--- DIRECTIONS ---
Output only the lines of the entries that follow, starting at the one with "We ran r²SCAN on the trigonal" and running down to the one with "We ran r²SCAN+rVV10 with", both included and unchanged.

Records from a data collection:
%%

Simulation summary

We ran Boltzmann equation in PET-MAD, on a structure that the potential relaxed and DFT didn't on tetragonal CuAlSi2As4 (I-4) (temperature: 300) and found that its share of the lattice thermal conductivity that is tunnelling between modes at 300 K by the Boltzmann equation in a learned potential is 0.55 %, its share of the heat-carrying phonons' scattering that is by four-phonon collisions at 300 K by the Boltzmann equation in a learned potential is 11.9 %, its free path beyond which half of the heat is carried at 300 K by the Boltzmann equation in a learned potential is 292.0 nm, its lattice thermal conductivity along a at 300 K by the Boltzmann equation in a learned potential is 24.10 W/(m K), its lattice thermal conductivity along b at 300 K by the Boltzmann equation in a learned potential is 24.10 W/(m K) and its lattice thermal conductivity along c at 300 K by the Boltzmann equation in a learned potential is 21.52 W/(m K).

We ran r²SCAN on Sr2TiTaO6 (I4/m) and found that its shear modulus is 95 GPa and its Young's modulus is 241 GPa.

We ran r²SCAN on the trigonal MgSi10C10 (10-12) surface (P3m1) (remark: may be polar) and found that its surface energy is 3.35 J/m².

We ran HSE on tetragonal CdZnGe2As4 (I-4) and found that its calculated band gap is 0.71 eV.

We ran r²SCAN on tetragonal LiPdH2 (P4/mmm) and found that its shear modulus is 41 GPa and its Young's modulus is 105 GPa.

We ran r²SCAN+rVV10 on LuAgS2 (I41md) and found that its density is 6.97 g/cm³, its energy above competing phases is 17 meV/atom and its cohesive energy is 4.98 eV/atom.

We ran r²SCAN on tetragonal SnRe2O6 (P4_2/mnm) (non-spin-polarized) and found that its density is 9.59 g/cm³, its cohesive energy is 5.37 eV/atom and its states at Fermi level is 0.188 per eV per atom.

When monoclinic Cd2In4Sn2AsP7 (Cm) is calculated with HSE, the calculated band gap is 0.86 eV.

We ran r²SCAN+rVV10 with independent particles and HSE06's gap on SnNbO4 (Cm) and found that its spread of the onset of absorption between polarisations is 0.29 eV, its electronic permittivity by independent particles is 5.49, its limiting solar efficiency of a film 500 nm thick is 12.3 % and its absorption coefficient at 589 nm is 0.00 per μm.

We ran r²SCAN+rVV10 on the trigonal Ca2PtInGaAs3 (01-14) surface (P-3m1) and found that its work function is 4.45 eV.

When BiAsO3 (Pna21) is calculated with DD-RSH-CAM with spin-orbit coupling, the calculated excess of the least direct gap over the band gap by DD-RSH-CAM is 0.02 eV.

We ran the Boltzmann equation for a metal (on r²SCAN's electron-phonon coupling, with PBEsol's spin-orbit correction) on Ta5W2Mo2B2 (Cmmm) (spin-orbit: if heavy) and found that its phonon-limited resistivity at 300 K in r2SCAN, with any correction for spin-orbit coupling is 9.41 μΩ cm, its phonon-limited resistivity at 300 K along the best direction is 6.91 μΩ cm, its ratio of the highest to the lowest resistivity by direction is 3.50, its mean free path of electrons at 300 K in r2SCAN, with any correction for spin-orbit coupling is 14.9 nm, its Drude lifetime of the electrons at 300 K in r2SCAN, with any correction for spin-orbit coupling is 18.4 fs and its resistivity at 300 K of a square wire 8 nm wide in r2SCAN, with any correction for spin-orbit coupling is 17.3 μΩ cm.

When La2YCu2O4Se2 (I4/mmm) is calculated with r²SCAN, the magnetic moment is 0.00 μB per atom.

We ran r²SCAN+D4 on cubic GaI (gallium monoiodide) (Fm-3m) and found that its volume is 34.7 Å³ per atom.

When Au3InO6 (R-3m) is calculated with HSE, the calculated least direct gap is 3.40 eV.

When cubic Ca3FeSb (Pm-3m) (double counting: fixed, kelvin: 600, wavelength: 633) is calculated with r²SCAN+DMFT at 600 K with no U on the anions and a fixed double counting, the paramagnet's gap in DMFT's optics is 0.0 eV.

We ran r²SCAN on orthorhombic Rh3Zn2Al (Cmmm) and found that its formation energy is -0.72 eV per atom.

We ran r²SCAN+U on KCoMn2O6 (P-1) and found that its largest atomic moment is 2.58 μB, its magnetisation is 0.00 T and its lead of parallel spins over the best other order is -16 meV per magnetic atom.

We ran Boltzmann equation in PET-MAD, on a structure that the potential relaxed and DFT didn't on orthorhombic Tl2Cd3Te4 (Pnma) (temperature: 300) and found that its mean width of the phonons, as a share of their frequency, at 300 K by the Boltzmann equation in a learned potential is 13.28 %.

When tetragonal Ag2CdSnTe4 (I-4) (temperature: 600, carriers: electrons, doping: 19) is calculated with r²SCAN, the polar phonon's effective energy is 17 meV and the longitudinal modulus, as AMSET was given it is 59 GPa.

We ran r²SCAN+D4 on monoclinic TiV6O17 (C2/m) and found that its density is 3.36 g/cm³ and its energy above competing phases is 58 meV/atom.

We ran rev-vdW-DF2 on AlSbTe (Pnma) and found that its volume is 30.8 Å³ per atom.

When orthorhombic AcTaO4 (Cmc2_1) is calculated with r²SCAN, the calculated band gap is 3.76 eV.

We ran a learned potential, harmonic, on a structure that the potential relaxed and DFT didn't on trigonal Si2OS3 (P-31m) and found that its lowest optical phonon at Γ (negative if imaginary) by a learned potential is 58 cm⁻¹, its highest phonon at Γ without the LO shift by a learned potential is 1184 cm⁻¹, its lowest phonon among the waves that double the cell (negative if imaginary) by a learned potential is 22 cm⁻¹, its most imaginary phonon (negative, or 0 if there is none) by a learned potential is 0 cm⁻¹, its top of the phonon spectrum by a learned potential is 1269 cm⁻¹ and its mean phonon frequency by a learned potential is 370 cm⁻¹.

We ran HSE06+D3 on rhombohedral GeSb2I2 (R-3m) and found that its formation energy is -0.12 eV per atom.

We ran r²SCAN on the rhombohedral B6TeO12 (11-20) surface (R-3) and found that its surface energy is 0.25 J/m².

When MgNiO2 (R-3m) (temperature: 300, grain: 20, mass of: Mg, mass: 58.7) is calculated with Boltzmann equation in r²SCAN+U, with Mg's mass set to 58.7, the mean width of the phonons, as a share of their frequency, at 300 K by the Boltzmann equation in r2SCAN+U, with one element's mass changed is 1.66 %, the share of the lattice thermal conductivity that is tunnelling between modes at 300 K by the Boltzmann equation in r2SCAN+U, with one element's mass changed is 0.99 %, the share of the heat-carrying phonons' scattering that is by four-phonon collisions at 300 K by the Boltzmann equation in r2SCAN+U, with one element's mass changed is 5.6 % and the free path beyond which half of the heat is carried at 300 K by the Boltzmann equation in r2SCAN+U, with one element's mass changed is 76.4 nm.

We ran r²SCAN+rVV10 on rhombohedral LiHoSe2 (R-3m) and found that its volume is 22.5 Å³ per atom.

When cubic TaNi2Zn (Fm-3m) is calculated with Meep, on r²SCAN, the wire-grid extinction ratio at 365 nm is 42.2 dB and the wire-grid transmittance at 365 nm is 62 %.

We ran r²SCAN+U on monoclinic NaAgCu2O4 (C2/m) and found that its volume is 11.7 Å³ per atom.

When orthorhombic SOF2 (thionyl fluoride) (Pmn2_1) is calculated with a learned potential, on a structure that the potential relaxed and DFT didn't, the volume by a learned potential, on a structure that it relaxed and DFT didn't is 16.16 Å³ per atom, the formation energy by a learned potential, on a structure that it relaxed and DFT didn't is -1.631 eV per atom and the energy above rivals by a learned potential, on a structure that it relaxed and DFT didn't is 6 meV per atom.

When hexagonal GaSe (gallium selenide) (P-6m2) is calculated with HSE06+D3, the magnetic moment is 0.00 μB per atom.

%%

--- RESULT ---
We ran r²SCAN on the trigonal MgSi10C10 (10-12) surface (P3m1) (remark: may be polar) and found that its surface energy is 3.35 J/m².

We ran HSE on tetragonal CdZnGe2As4 (I-4) and found that its calculated band gap is 0.71 eV.

We ran r²SCAN on tetragonal LiPdH2 (P4/mmm) and found that its shear modulus is 41 GPa and its Young's modulus is 105 GPa.

We ran r²SCAN+rVV10 on LuAgS2 (I41md) and found that its density is 6.97 g/cm³, its energy above competing phases is 17 meV/atom and its cohesive energy is 4.98 eV/atom.

We ran r²SCAN on tetragonal SnRe2O6 (P4_2/mnm) (non-spin-polarized) and found that its density is 9.59 g/cm³, its cohesive energy is 5.37 eV/atom and its states at Fermi level is 0.188 per eV per atom.

When monoclinic Cd2In4Sn2AsP7 (Cm) is calculated with HSE, the calculated band gap is 0.86 eV.

We ran r²SCAN+rVV10 with independent particles and HSE06's gap on SnNbO4 (Cm) and found that its spread of the onset of absorption between polarisations is 0.29 eV, its electronic permittivity by independent particles is 5.49, its limiting solar efficiency of a film 500 nm thick is 12.3 % and its absorption coefficient at 589 nm is 0.00 per μm.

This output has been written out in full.